YOUR GOAL:
Both the line below containing "energy 4.9 eV" and the line containing "average) 3.9 N/m", along with every line between them, should be repeated exactly; no other line belongs in the answer.

RECORDS FOR THE EXERCISE:
Computed values

Formula & Symmetry & Case & Theory & Result \\
\hline
Au$_{3}$Cr & Pm-3m & spiral magnetic structure, 120° turn angle & DFT-PBEsol & density of states N(E) averaged over approximately E$_{F}$ ± 0.4 eV 0.450 states/eV per atom; max. atomic spin moment m$_{s}$ 3.648 μB; E − E(FM start) 31.54 meV per Cr atom \\
CrNi3Te4 & R3m & spins parallel & DFT-PBEsol & total magnetic moment per atom 0.15 μ_B/atom \\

DFT results

tetragonal RhPdNi2Ge2 (space group P4mm), neutral missing rhodium atom, 24-atom cell, from the pure elements by DFT-LDA (remark: doubtful: it includes the strain energy of another functional's geometry) → formation energy 1.20 eV
monoclinic Nb2TiC3 (space group C2/m), neutral titanium on the niobium site (site 2 of 3), 36-atom cell, from the pure elements by HSE06 hybrid DFT (remark: doubtful: it includes the strain energy of another functional's geometry) → formation energy -0.66 eV
triclinic Y6GeP2Se3 (space group P-1), neutral missing selenium atom (site 1 of 2), 36-atom cell, from the pure elements by SOGGA (remark: doubtful: it includes the strain energy of another functional's geometry) → formation energy 4.31 eV
cubic MnPd7 (space group Fm-3m), neutral interstitial hydrogen atom, 32-atom cell, Pd-rich by DFT (PBEsol) (remark: not the ground state) → formation energy -0.22 eV
cubic Zr6PtPd (space group Pm-3), neutral missing platinum atom, 32-atom cell, from the pure elements by r²SCAN+SOC → formation energy 5.09 eV
hexagonal RbAmCO5 (space group P63/mmc), neutral missing oxygen atom (4-fold site), 48-atom cell, from the pure elements by HSE06 hybrid DFT (remark: doubtful: it includes the strain energy of another functional's geometry) → formation energy 2.10 eV
tetragonal Ti2TaSn (space group P42/mmc), neutral tantalum on the tin site, 32-atom cell, from the pure elements by HSE06 hybrid DFT (remark: doubtful: it includes the strain energy of another functional's geometry) → formation energy -0.04 eV
BaPdTe (space group P-6m2), neutral Ba vacancy (site 2 of 2), 36-atom cell, from the pure elements by r²SCAN-L (remark: doubtful: it includes the strain energy of another functional's geometry) → formation energy 3.54 eV
rhombohedral MgY3Sc3Se8 (space group R-3m), neutral missing scandium atom, 30-atom cell, from the pure elements by HSE06 hybrid DFT (remark: doubtful: it includes the strain energy of another functional's geometry) → formation energy 1.22 eV
Ti4NbCN4 (space group I4/mmm), neutral N vacancy (next to 6 Ti), 50-atom cell, from the pure elements by r2SCAN meta-GGA → formation energy 2.94 eV
monoclinic CrAuSe4 (space group P2/m), neutral missing selenium atom (next to 2 Cr and 1 Se), 24-atom cell, from the pure elements by r²SCAN+rVV10 (remark: doubtful: it includes the strain energy of another functional's geometry) → formation energy 1.54 eV
trigonal Ni2AgTe3 (space group P-3m1), neutral missing silver atom, 36-atom cell, from the pure elements by MACE-MPA-0 (machine-learned potential) → formation energy 0.13 eV
tetragonal Ga2Al (space group P4/mmm), neutral interstitial aluminum, 54-atom cell, Ga-rich by r²SCAN+SOC (remark: doubtful: it includes the strain energy of another functional's geometry) → formation energy 0.43 eV
monoclinic Mg3In2SnO8 (space group Cm), neutral magnesium on the indium site (site 1 of 2), 28-atom cell, from the pure elements by DFT-LDA (remark: doubtful: it includes the strain energy of another functional's geometry) → formation energy -0.05 eV
tetragonal Y2NiAl4Si2 (space group I4/mmm), neutral nickel on the silicon site, 36-atom cell, from the pure elements by r2SCAN meta-GGA (remark: doubtful) → formation energy 0.10 eV
tetragonal Sr4Fe3IrSi4 (space group P-4m2), neutral missing iron atom (site 3 of 3), 24-atom cell, from the pure elements by DFT-LDA (remark: doubtful: it includes the strain energy of another functional's geometry) → formation energy 1.33 eV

Simulation summary

r2SCAN on HSE06 geometries run on zinc blende AsGa [F4̄3m], vacancy–N defect pair (v(As)–N(As)), charge 0, spin 1/2, about C1 symmetry, nucleus: Ga with 4 As at 2.45 to 2.46 Å, 4.09 Å from the atom with the most spin (remark: this charge is never the stable one) finished: Voronoi spin population of the atom = 0.022 electrons
DD-PBE0 on HSE06 geometries run on diamond cubic Si, Zn–As defect pair (Zn(Si)–As(Si)), charge +1, spin 1, about C3v symmetry, nucleus: Si with 4 Si at 2.33 to 2.36 Å, 3.86 Å from the atom with the most spin, mean of 3 alike (remark: the ground state is unsure; probably depends on the cell's size) finished: Voronoi spin population of the atom = 0.013 electrons
DD-PBE0 on HSE06 geometries run on monoclinic HfO₂ [P2₁/c], N–N defect pair (N(O)–N(O)), charge +1, spin 1/2, on the O site with 3 Hf at a mean 2.08 Å and the O site with 3 Hf at a mean 2.08 Å, about C1 symmetry, nucleus: Hf with 6 O at 2.06 to 2.27 Å and 1 N at 2.20 Å, 3.01 Å from the atom with the most spin finished: Voronoi spin population of the atom = 0.031 electrons
HSE run on 4H-CSi, O–vacancy defect pair (Oᵢ–v(Si)), 4H polytype, charge +1, spin 1/2, on the hexagonal site of Si, about Cs symmetry, nucleus: Si with 4 C at 1.87 to 1.90 Å, 4.57 Å from the atom with the most spin, mean of 2 alike (remark: a lower, rearranged state exists) finished: Voronoi spin population of the atom = 0.007 electrons, atomic s spin population ρs (PAW sphere) = 0.001 electrons, p contribution to the site's PAW-sphere spin magnetisation = 0.003 electrons, integrated d spin density inside the atomic PAW sphere = 0.001 electrons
{"formula": "V₄Cr₂Ga₃N₃", "sg": "C2/c", "xc": "r2SCAN", "mean Bader atomic volume of vanadium [Å3]": 9.5, "mean Bader atomic volume of chromium [Å3]": 10.3, "mean Bader atomic volume of gallium [Å3]": 17.4, "mean Bader atomic volume of nitrogen [Å3]": 9.7}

{"formula": "OH-terminated amorphous HfO2 (6.7 OH nm⁻²)", "case": "Cl atom (bonded to Ta, and to Hf of the surface) of intact adsorbed TaCl5, surface concentration Γ = 0.84 nm⁻²", "xc": "r2SCAN+rVV10", "remark": "one small patch, and a learned potential made the glass; a bond of the surface opens", "bond length Cl-Ta [Å]": 2.59, "bond length Cl-Hf (to the surface) [Å]": 2.66, "height above the adsorbate-free surface's top heavy atom [Å]": 1.0}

Simulation summary

Within BEEF-vdW on rescaled rev-vdW-DF2 geometries, Pt in place of one Si atom in the top plane of the Si/Ti-terminated C54-TiSi2(131) surface (axes a < b < c) (remark: the same calculation in rev-vdW-DF2 missed its lab check on pure metals) is found to have a substitution energy (Pt taken from solid Pt, Si returned to solid Si) of -0.11 eV and a segregation energy (from the like site 4.6 Å deep, negative if this site is favored) of -0.99 eV. a substitutional P atom in the top layer of Ir(100) (P relaxes off the site) was studied in r²SCAN+rVV10 on rescaled rev-vdW-DF2 geometries (remark: the same calculation in rev-vdW-DF2 missed its lab check on pure metals; the real surface reconstructs, unlike this one), where its substitution energy (P taken from gaseous PH3 minus 3/2 H2, Ir returned to solid Ir) equals -2.13 eV and its segregation energy (from the like site 3.8 Å deep, negative if this site is favored) equals -3.49 eV. As in place of one Si atom 2.3 Å below the Mo/Si-terminated tetragonal MoSi2(110) surface was studied in rev-vdW-DF2 (remark: this method missed its lab check on pure metals), where its substitution energy (As taken from gaseous AsH3 minus 3/2 H2, Si returned to solid Si) equals -0.11 eV and its segregation energy (from the like site 4.5 Å deep, negative if this site is favored) equals -0.04 eV. Within rev-vdW-DF2, one aluminum atom incorporated on the nickel sublattice of NiSi at 1.7 Å below the Ni/Si-terminated (111) face (axes b < a < c) (remark: this method missed its lab check on pure metals; metastable, as a structure with a displaced host atom lies lower) is found to have a substitution energy (Al taken from solid Al, Ni returned to ferromagnetic solid Ni) of 1.48 eV and a segregation energy (from the like site 4.0 Å deep, negative if this site is favored) of -0.41 eV. Within rev-vdW-DF2, the CoSi(100) slab with one Ni atom substituted at the Si site 3.0 Å below its Co/Si-terminated surface (remark: this method missed its lab check on pure metals; the clean slab may be magnetic) is found to have a substitution energy (Ni taken from ferromagnetic solid Ni, Si returned to solid Si) of 1.58 eV. Within rev-vdW-DF2, a substitutional Si atom in the top layer of Mo(100) (remark: this method missed its lab check on pure metals) is found to have a substitution energy (Si taken from solid Si, Mo returned to solid Mo) of -1.65 eV and a segregation energy (from the like site 4.6 Å deep, negative if this site is favored) of -1.58 eV. Within rev-vdW-DF2, a single zinc solute atom on a substitutional site 2.1 Å below the (0001) surface of ruthenium (remark: this method missed its lab check on pure metals) is found to have a substitution energy (Zn taken from solid Zn, Ru returned to solid Ru) of 0.49 eV and a segregation energy (from the like site 4.2 Å deep, negative if this site is favored) of 0.00 eV. Within rev-vdW-DF2, a single aluminum solute atom on a substitutional site 1.2 Å below the (110) surface of rhodium (remark: this method missed its lab check on pure metals) is found to have a substitution energy (Al taken from solid Al, Rh returned to solid Rh) of -2.09 eV.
Calculated properties

We ran r2SCAN on VCr4Ga in C2/m and found that its per-atom electron population of the occupied Ga(4p) states is 2.6 and its occupied Ga 4p band center relative to the Fermi level is -3.09 eV. When tetragonal C$_{4}$H$_{6}$FN$_{3}$Zn in I$\bar{4}$2d is calculated with r²SCAN+rVV10, the per-atom electron population of the occupied Zn(3d) states is 10, the normalized first moment of the occupied Zn 3d projected density of states about the VBM is -3.89 eV, the per-atom electron population of the occupied C(2p) states is 2.7, the normalized first moment of the occupied C 2p projected density of states about the VBM is -4.52 eV, the per-atom electron population of the occupied N(2p) states is 3.6 and the normalized first moment of the occupied N 2p projected density of states about the VBM is -3.91 eV. We ran r²SCAN+rVV10 on orthorhombic PtSbTe in Pmn2$_{1}$ and found that its per-atom electron population of the occupied Te(5s) states is 1.9, its occupied Te 5s band center relative to the Fermi level is -12.33 eV, its per-atom electron population of the occupied Te(5p) states is 4.1 and its occupied Te 5p band center relative to the Fermi level is -4.22 eV. When monoclinic Sc$_{2}$Mn$_{4}$Al$_{3}$C$_{3}$ in C2/c is calculated with r2SCAN, the per-atom electron population of the occupied C(2p) states is 3.4 and the occupied C 2p band center relative to the Fermi level is -4.37 eV. We ran r2SCAN on tetragonal La$_{2}$Co$_{4}$Ge$_{3}$P in P4mm and found that its per-atom electron population of the occupied Ge(4s) states is 1.4, its occupied Ge 4s band center relative to the Fermi level is -9.07 eV, its per-atom electron population of the occupied Ge(4p) states is 3.0, its occupied Ge 4p band center relative to the Fermi level is -3.23 eV, its per-atom electron population of the occupied P(3p) states is 3.7 and its occupied P 3p band center relative to the Fermi level is -4.34 eV. We ran r2SCAN on orthorhombic ZnInON in Pmc2$_{1}$ and found that its per-atom electron population of the occupied O(2p) states is 5.1, its normalized first moment of the occupied O 2p projected density of states about the VBM is -3.70 eV, its per-atom electron population of the occupied N(2p) states is 4.5 and its normalized first moment of the occupied N 2p projected density of states about the VBM is -2.19 eV. When triclinic C$_{22}$H$_{28}$CuN$_{2}$O$_{10}$ in P$\bar{1}$ is calculated with r²SCAN+rVV10, the per-atom electron population of the occupied C(2p) states is 2.6, the normalized first moment of the occupied C 2p projected density of states about the VBM is -5.87 eV, the per-atom electron population of the occupied O(2p) states is 4.5 and the normalized first moment of the occupied O 2p projected density of states about the VBM is -4.42 eV. When tetragonal Ru$_{2}$TaSn in I4/mmm is calculated with r2SCAN, the per-atom electron population of the occupied Sn(5p) states is 2.7 and the occupied Sn 5p band center relative to the Fermi level is -4.71 eV.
Calculated properties

crystal & case & method & remark & result \\
\hline
Ir(111) slab with a p(2×2) array of O adatoms in threefold fcc positions (¼ monolayer) & C atom (bonded to 2 O and C, and to O of the surface) of intact adsorbed CF3COOH, adsorbate coverage of 0.98 per nm² & r2SCAN+rVV10 & at best metastable, as a reacted form is lower; a bond of the surface opens & shortest C–O bond length 1.33 Å; max. C-O bond distance 1.63 Å; d(C–C) 1.55 Å; carbon–oxygen bond distance to the surface 1.32 Å; Δz above the uppermost heavy atom of the adsorbate-free surface 1.2 Å \\
Si(100)-(2×1) with every dimer capped by one OH and one H, the OH groups aligned on one side of the row & C atom (in CO2; bonded to 2 O, and to Si of the surface) of reacted CO2 (inserted into a surface Si-Si bond), adsorbate coverage of 0.85 per nm² & r2SCAN+rVV10 & other products may be lower & shortest C–O bond length 1.21 Å; max. C-O bond distance 1.36 Å; carbon–silicon bond distance to the surface 1.93 Å; Δz above the uppermost heavy atom of the adsorbate-free surface -0.3 Å \\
First-principles data

Formula, Symmetry, System, Method, Remark, Result
benitoite-type BaSi4O9, -, "Ba_i diffusion, ion charge: 2, path: the easiest", r²SCAN on a learned potential's paths, -, E_m 3.73 eV
Sr0.5Ba0.5WO4, I41/a, random alloy, r2SCAN, -, mixing energy 7.0 meV/atom; mixing enthalpy interaction parameter 0.169 eV per shared site; density ρ 6.34 g/cc; volume expansion relative to Vegard's rule 0.1 %
Y5Tl3, No. 193, "(0001)-oriented surface, terminated by half a plane of Y, with Y3Tl3 beneath", r2SCAN, -, electron work function 3.0 eV
silver thioarsenate (Ag3AsS4), No. 31, "point defect Cl_S, site 4b, x/a = 0.23, y/b = 0.66, z/c = 0.58", r²SCAN with HSE06 band edges, -, E(+1/0) - E_VBM 0.81 eV; donor ionization energy (+1/0) 0.75 eV; acceptor ionization energy (0/−1) 0.87 eV; E_CBM - E(0/−1) 0.69 eV
Li2MgSi, P-43m, Si vacancy, r²SCAN with HSE06 band edges, further charges may be stable, E(+2/+1) - E_VBM 0.42 eV; E_CBM - E(+2/+1) 0.07 eV; E(+1/0) - E_VBM 0.48 eV; donor ionization energy (+1/0) 0.02 eV
La2NCl3, No. 72, "(010)-oriented surface, Cl-terminated, with La beneath", r2SCAN, -, average surface stress (f_xx + f_yy)/2 (positive in tension) 0.9 N/m
BaY2Te4, No. 62, point defect V_Ba, HSE06, -, E(−1/−2) - E_VBM 0.13 eV; E_CBM - E(−1/−2) 1.28 eV
AgCuTiTe3, No. 12, "(40-1)-oriented surface, AgTe-terminated, with Te beneath, from the bulk band edges", HSE06, -, ionization energy 4.9 eV
NbRh2Cu, No. 123, "(001)-oriented surface, NbCu-terminated, with 2 Rh beneath and, on the other side, terminated by 2 Rh, with NbCu beneath", r2SCAN, -, surface energy averaged over both terminations 2.68 J m-2; mean tensile surface stress τ (in-plane average) 3.9 N/m
MgMnGe2O6, No. 15, "(001)-oriented surface, terminated by 2 O, with O beneath, from the bulk band edges", r²SCAN+U, -, electron affinity χ 4.2 eV
Ga7AlO12, P-1, "interstitial Al, in the growth that favours it most", r²SCAN with HSE06 band edges, further charges may be stable, defect formation energy at mid-gap 0.99 eV
orthorhombic MgB12C2, -, "(101)-oriented surface, MgC2-terminated, with 4 B beneath", r2SCAN, -, calculated surface band gap 1.03 eV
diamond cubic Si, defect pair of a F interstitial defect and a vacancy (F(i)–V(Si)), charge 0, spin 1/2, about Cs symmetry, nucleus: Si with 3 Si at 2.35 to 2.48 Å, 3.84 Å from the atom with the most spin, mean of 2 alike by r2SCAN on HSE06 geometries (remark: the isotropic part lacks core polarization) -> isotropic part of the ²⁹Si hyperfine tensor -35.6 MHz, anisotropic part b of the silicon-29 hyperfine interaction (where A∥ = a + 2b) -1.53 MHz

Simulation summary

Formula	Case	Theory	Remark	Result
unsupported (110) nanosheet comprising 8 cationic layers of orthorhombic Pca21-HfO₂	uncapped clean surfaces, c-axis polar	r2SCAN+rVV10	not checked against measurements; the k-mesh can miss a band edge	electron affinity (from the bulk band edge, mean of both faces) 1.23 eV
unsupported (011) nanosheet comprising 8 cationic layers of orthorhombic Pca21-Hf₀.₅Zr₀.₅O₂	polar axis c, Hf and Zr in alternate planes, at +3% biaxial strain, with 1 × (OH⁻ added on the positive face and H⁺ added on the negative face) per 40 Å² cell	one-shot HSE06 on r2SCAN+rVV10 orbitals and geometries	not checked against measurements; sensitive to the arrangement of H; the k-mesh can miss a band edge	electron affinity (from the bulk band edge, polarization's positive face) 2.49 eV; electron affinity (from the bulk band edge, polarization's negative face) 0.72 eV
free-standing (110) slab of monoclinic (P21/c) ZrO₂ with 3 cation layers	clean surface	r2SCAN+rVV10	not checked against measurements; the k-mesh can miss a band edge	electron affinity (from the bulk band edge, face with the higher vacuum level) 1.91 eV; electron affinity (from the bulk band edge, face with the lower vacuum level) 1.81 eV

r²SCAN predicts that a (101)-oriented film of CaGe3 (roughly 13 Å in thickness, outermost Ge sites occupied by Sn) has a work function of 4.18 eV.
HSE predicts that the (010) surface of MgLa2Co2 (C2/m) (11.4 Å film) has a calculated band gap of 0.00 eV.
GGA-PBEsol predicts that LaIrRhSnP (P4/nmm, No. 129) has an elastic constant C33 of 239.8 GPa, an elastic constant C44 of 73.49 GPa, a Poisson's ratio (Hill average) of 0.303, a longitudinal speed of sound in a polycrystal of 4.905 km/s, a transverse speed of sound in a polycrystal of 2.606 km/s and an elastic Debye temperature of 328.2 K.
PET-OMat-S (machine-learned potential) gives HfPd5Cu2 (I4/mmm) an elastic constant C44 of 99.51 GPa, a Poisson's ratio (Hill average) of 0.329, a longitudinal speed of sound in a polycrystal of 4.583 km/s, a transverse speed of sound in a polycrystal of 2.313 km/s and an elastic Debye temperature of 313.9 K.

Computed values

compound, symmetry, theory, remark, magnetization M [μ_B/atom]
K2AlCl4F, P4/mmm, r²SCAN+rVV10, -, 0.00
BaTiOF4, Pbcm, r2SCAN, -, 0.00
potassium yttrium copper selenide (K2Y4Cu4Se9), "C2/m, No. 12", r²SCAN+rVV10, -, 0.00
rubidium potassium thallium telluride (Rb2KTlTe4), "P-6m2, No. 187", r²SCAN+rVV10, -, 0.00
intermetallic Ca3La2Pb3, "P6_3/mcm, No. 193", PBE, -, 0.00
NaCl-type terbium arsenide, -, PBE, 4f moments left out, 0.00
intermetallic Ce2RuAl3, "R-3m, No. 166", PBE, -, 0.11
silver manganese fluoride (Ag2MnF4), "I4/mmm, No. 139", r²SCAN+U, -, 0.00
K4ZnFe2GeO8, P1, r2SCAN, -, 0.00
lithium vanadium oxide (Li4V2O7), "C2/m, No. 12", r2SCAN, -, 0.00
Cr3Co2GeN, "Fd-3m, No. 227", LDA, the magnetic order is undecided, 0.00
W3Ni3Si2P, "P-62m, No. 189", r2SCAN, -, 0.00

Rb2IrF6 (P-3m1) was studied in r²SCAN, where its DOS effective mass m_d* of the conduction band equals 13 m_e, its conduction-band effective DOS at 300 K equals 1.2e+21 cm^-3, its ΔE to next CB (same spin) equals 2.61 eV, its hole effective mass m_h* equals 18 m_e, its hole DOS effective mass equals 19 m_e and its valence band effective density of states N_v at 300 K equals 2.1e+21 cm^-3.
Na2RbPSe4 (P-42_1c) was studied in r2SCAN+rVV10, where its CBM effective mass equals 0.65 m_e.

DFT results

Within r2SCAN meta-GGA, the (001) surface plane of Ta$_{5}$Rh intermetallic in Cmmm, No. 65 is found to have a r2SCAN molecular adsorption energy of H$_{2}$O of -1.10 eV.
Within G0W0 with spin-orbit coupling, the indium zirconium selenide In$_{2}$ZrSe$_{3}$ in P2$_{1}$/m, No. 11 is found to have a calculated energy band gap of 0.56 eV.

EXERCISE SOLUTION:
AgCuTiTe3, No. 12, "(40-1)-oriented surface, AgTe-terminated, with Te beneath, from the bulk band edges", HSE06, -, ionization energy 4.9 eV
NbRh2Cu, No. 123, "(001)-oriented surface, NbCu-terminated, with 2 Rh beneath and, on the other side, terminated by 2 Rh, with NbCu beneath", r2SCAN, -, surface energy averaged over both terminations 2.68 J m-2; mean tensile surface stress τ (in-plane average) 3.9 N/m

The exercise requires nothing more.